Problem to solve: Which lines run from the one containing "ML-HSE | - | 3.69 |" through the end of the entries? Restate them word for word, and only those.

• • • • • • •

| Compound | Space group | Functional | Remark | Predicted band gap [eV] |
|---|---|---|---|---|
| KSrNbMoO6 | Fddd | ML-HSE | - | 0.29 |
| CsBiSeS | C2/m | ML-HSE | - | 1.96 |
| monoclinic Sr4FeMoO8 | C2/m | ML-HSE | - | 1.07 |
| C14H20NiN18S2 | P-1 | ML-HSE | - | 3.69 |
| orthorhombic Rb2TiGe3O9 | Pmmn | ML-DD-RSH-CAM with spin-orbit coupling | - | 7.52 |
| triclinic CsTmSiS4 | P1 | ML-HSE | 4f levels left out | 3.92 |
| trigonal Sc3Zn12Ga2CuAu10 | P-3m1 | ML-HSE | - | 0.00 |
| tetragonal SrIrP | P42/mmc | ML-HSE | - | 0.00 |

• • • • • • •

Result of this exercise:
| C14H20NiN18S2 | P-1 | ML-HSE | - | 3.69 |
| orthorhombic Rb2TiGe3O9 | Pmmn | ML-DD-RSH-CAM with spin-orbit coupling | - | 7.52 |
| triclinic CsTmSiS4 | P1 | ML-HSE | 4f levels left out | 3.92 |
| trigonal Sc3Zn12Ga2CuAu10 | P-3m1 | ML-HSE | - | 0.00 |
| tetragonal SrIrP | P42/mmc | ML-HSE | - | 0.00 |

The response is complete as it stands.